> _WHAT IS EXPECTED_:
Scan the lines below for the string "values". Reply with how many match, and no other words.

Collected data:
::::::::

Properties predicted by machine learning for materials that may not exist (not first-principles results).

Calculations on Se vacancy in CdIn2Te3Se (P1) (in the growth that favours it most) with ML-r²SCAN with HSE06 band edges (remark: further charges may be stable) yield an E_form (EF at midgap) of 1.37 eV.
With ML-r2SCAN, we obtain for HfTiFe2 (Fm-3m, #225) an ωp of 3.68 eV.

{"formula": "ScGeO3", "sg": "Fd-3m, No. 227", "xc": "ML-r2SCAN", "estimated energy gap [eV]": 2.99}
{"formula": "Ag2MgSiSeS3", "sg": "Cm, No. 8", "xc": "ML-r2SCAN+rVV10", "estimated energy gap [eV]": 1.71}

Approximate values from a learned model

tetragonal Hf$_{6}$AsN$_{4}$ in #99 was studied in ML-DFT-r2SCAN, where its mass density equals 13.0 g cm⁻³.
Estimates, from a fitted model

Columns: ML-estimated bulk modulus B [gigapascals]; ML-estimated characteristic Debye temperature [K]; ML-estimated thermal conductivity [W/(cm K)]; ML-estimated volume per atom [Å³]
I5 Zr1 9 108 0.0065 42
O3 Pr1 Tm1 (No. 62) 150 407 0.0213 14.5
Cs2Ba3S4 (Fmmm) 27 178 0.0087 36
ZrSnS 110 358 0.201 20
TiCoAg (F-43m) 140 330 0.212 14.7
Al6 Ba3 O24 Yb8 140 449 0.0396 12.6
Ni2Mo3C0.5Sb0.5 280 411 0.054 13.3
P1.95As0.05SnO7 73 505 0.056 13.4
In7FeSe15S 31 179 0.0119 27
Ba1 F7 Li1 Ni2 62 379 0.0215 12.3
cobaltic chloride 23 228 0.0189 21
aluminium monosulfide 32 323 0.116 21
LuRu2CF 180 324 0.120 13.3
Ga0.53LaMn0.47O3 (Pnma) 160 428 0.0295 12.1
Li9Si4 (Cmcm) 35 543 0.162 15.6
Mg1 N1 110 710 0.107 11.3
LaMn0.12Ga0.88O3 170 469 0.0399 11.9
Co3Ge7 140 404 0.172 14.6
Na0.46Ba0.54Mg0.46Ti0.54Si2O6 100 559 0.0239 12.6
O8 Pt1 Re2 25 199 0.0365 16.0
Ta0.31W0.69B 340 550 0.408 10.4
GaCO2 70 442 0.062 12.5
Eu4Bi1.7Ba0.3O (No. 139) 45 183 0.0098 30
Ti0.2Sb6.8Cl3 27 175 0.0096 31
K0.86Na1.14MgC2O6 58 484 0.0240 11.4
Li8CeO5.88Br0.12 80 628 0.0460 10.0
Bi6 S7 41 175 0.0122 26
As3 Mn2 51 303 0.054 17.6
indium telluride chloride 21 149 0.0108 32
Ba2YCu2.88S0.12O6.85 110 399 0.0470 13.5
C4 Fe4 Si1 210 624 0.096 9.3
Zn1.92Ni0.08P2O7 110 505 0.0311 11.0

::::::::

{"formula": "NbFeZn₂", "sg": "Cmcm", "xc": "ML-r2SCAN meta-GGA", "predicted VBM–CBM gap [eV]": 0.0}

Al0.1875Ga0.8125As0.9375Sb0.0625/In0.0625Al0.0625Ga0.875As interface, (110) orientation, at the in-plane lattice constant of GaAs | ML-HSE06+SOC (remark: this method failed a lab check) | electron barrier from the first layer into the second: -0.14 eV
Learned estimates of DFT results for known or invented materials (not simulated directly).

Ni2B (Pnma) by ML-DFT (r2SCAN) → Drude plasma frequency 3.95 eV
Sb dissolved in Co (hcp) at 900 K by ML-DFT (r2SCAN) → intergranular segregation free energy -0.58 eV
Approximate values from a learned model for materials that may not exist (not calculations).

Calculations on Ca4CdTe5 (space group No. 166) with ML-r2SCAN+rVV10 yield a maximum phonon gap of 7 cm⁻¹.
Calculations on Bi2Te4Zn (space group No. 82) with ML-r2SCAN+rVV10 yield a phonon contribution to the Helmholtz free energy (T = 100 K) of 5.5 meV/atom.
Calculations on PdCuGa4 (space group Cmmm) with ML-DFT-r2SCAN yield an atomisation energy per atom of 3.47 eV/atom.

::::::::

> _ANSWER TO THE EXERCISE_:
2